■ What is needed
Starting at the line that contains "A: The ideal", print every remaining line of the entries, unchanged, and output nothing more.
-------------------------
Learned estimates of DFT results for possibly hypothetical materials (not simulated directly):

Task: estimate the ML-r2SCAN+rVV10 result for TiGeSe4 (2L) (remark: this method failed a lab check).
Answer: ideal work of separation 0.32 J m-2

Task: estimate the ML-r2SCAN+rVV10 result for bilayer Bi2Te3 (remark: this method failed a lab check).
Answer: ideal work of separation 0.30 J m-2

Q: What does ML-r2SCAN+rVV10 give for bilayer NaZr2O4(OH) (remark: this method failed a lab check)?
A: The ideal work of separation is 0.49 J m-2.

Task: estimate the ML-r2SCAN+rVV10 result for Cu2WSe4 (2L) (remark: this method failed a lab check).
Answer: ideal work of separation 0.31 J m-2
-------------------------
■ Response
A: The ideal work of separation is 0.49 J m-2.

Task: estimate the ML-r2SCAN+rVV10 result for Cu2WSe4 (2L) (remark: this method failed a lab check).
Answer: ideal work of separation 0.31 J m-2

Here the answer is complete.